From the first line of the records through the line containing "When a defect", retype every line exactly and nothing else.

(Data shown begins)

We ran DD-PBE0 on r2SCAN geometries on an additional molybdenum atom in the amorphous Ga2O3 matrix (mean over cells' lowest sites) (remark: not checked against measurements; a learned potential made the glass; an electronic state is unsure) and found that its (4+/3+) transition level above the valence band is 2.60 eV.
When a defect pair of O at an interstitial site and H at an interstitial site (O(i)–H(i)) in β-Si3N4 (net spin 1 μB at charge -2 and 0 μB at charge -3, in a metastable form at charge -2) is calculated with r²SCAN (remark: one charge is never the lowest (negative U); the pair isn't bound at some charges; this method missed its lab check), the (2-/3-) triple acceptor level above the valence band is 2.10 eV and the (2-/3-) triple acceptor level below the conduction band is 2.89 eV.
We ran HSE06 on P at an interstitial site (P(i)) in 4H-SiC (remark: a lower state may be missing; the host's gap may be too narrow; this method missed its lab check) and found that its (3+/1+) transition level above the valence band is 1.02 eV, its (3+/1+) transition level below the conduction band is 2.12 eV, its (1+/1-) transition level above the valence band is 2.21 eV and its (1+/1-) transition level below the conduction band is 0.93 eV.
When N on O's site next to interstitial H in monoclinic HfO2 [P21/c] (in its lowest form at each charge) is calculated with r²SCAN (remark: the pair may not be bound; its two charges lie on unlike sites or axes; not checked against measurements), the (0/2-) transition level above the valence band is 3.78 eV, the pressure derivative of the (0/-2) level position above the valence-band maximum is 21 meV/GPa and the pressure coefficient of the depth of the (0/-2) charge transition level below the conduction band edge is -15 meV/GPa.
We ran rev-vdW-DF2 on F_Se point defect in suspended monolayer 2H-MoSe2 (remark: such values missed their lab check) and found that its (1+/0) donor level above the valence band is 0.77 eV, its (1+/0) donor level below the conduction band is 0.72 eV, its ε(+1/0) vs. vacuum is -4.76 eV, its (0/1-) acceptor level above the valence band is 1.73 eV, its (0/1-) acceptor level below the conduction band is -0.24 eV and its ε(0/-1) vs. vacuum is -3.80 eV.
When Si on the O site (SiO) in C-type Y2O3 is calculated with r2SCAN with HSE06 band edges (remark: an unsure finite-size correction; the host's gap may be too narrow; the carriers probably lie mostly on the host's atoms), the (4+/3+) transition level above the valence band is 3.25 eV and the (4+/3+) transition level below the conduction band is 2.40 eV.
We ran r2SCAN+rVV10 on monolayer 1T-ZrSe2 (free-standing) containing O2_Se (remark: depends on the cell's size; the same atoms are lower as another defect; one charge is never the lowest in HSE06 (negative U); such values missed their lab check) and found that its (0/1-) acceptor level above the valence band is 0.51 eV, its (0/1-) acceptor level below the conduction band is 0.33 eV and its ε(0/-1) vs. vacuum is -5.47 eV.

(Data shown ends)

▸ Finished exercise:
We ran DD-PBE0 on r2SCAN geometries on an additional molybdenum atom in the amorphous Ga2O3 matrix (mean over cells' lowest sites) (remark: not checked against measurements; a learned potential made the glass; an electronic state is unsure) and found that its (4+/3+) transition level above the valence band is 2.60 eV.
When a defect pair of O at an interstitial site and H at an interstitial site (O(i)–H(i)) in β-Si3N4 (net spin 1 μB at charge -2 and 0 μB at charge -3, in a metastable form at charge -2) is calculated with r²SCAN (remark: one charge is never the lowest (negative U); the pair isn't bound at some charges; this method missed its lab check), the (2-/3-) triple acceptor level above the valence band is 2.10 eV and the (2-/3-) triple acceptor level below the conduction band is 2.89 eV.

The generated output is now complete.